Task instructions: The answer must be every line from the entries below that includes "their".

Supplied information:

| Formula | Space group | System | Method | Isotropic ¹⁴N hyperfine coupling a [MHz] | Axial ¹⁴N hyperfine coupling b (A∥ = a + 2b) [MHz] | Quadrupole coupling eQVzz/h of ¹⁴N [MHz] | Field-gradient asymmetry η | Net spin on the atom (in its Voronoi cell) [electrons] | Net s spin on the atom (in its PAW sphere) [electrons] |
---
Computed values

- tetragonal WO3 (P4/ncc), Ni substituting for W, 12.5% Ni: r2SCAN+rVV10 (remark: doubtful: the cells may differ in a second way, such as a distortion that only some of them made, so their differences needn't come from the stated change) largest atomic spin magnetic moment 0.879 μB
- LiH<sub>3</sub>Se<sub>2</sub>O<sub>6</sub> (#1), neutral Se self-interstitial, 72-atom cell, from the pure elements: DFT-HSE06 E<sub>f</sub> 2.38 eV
==
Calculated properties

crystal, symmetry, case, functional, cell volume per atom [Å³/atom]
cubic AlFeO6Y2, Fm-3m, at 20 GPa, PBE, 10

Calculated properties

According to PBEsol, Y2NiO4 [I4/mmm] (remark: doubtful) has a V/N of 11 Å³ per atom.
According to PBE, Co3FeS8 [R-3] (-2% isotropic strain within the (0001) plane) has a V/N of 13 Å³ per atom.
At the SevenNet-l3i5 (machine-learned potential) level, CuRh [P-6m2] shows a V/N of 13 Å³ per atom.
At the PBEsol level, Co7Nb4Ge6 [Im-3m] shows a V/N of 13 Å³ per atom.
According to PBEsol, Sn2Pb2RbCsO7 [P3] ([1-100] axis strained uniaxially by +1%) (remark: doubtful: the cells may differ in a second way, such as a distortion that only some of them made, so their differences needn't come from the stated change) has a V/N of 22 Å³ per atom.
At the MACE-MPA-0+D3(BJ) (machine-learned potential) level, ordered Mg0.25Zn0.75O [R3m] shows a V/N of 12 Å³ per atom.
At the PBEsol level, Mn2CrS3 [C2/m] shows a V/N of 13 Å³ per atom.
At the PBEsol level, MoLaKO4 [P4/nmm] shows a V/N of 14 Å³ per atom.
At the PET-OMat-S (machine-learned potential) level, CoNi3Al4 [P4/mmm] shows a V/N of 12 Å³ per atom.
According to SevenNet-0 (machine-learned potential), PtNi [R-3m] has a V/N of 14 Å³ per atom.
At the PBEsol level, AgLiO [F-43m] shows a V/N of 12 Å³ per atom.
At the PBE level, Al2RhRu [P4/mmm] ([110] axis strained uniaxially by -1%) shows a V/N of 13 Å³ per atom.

Response for this exercise:
- tetragonal WO3 (P4/ncc), Ni substituting for W, 12.5% Ni: r2SCAN+rVV10 (remark: doubtful: the cells may differ in a second way, such as a distortion that only some of them made, so their differences needn't come from the stated change) largest atomic spin magnetic moment 0.879 μB
According to PBEsol, Sn2Pb2RbCsO7 [P3] ([1-100] axis strained uniaxially by +1%) (remark: doubtful: the cells may differ in a second way, such as a distortion that only some of them made, so their differences needn't come from the stated change) has a V/N of 22 Å³ per atom.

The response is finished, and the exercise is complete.